Beginning at the line with "I-42d CaGeN2(110) on", output each line to the end of the listing below exactly, please.

# # # #

Surrogate-model predictions

I-42d CaGeN2(110) on R-3m RbSmO2(10-14); ML-estimated r2SCAN+rVV10; work of separation: 1.29 J/m²
L10 NbIr(100)/rock-salt LaBi(100) junction; ML-estimated r2SCAN+rVV10; work of separation: 2.55 J/m²
cubic YIr2(111)/C15 YPt2(111) junction; ML-estimated r2SCAN+rVV10; work of separation: 4.86 J/m²
Co(0001) on La-terminated X1 oxyorthosilicate-structured La2SiO5(010); ML-estimated r2SCAN+rVV10 (remark: this method failed a lab check: a work of adhesion's change between two substrates); work of separation: 1.16 J/m²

# # # #

#### Result of the exercise:
I-42d CaGeN2(110) on R-3m RbSmO2(10-14); ML-estimated r2SCAN+rVV10; work of separation: 1.29 J/m²
L10 NbIr(100)/rock-salt LaBi(100) junction; ML-estimated r2SCAN+rVV10; work of separation: 2.55 J/m²
cubic YIr2(111)/C15 YPt2(111) junction; ML-estimated r2SCAN+rVV10; work of separation: 4.86 J/m²
Co(0001) on La-terminated X1 oxyorthosilicate-structured La2SiO5(010); ML-estimated r2SCAN+rVV10 (remark: this method failed a lab check: a work of adhesion's change between two substrates); work of separation: 1.16 J/m²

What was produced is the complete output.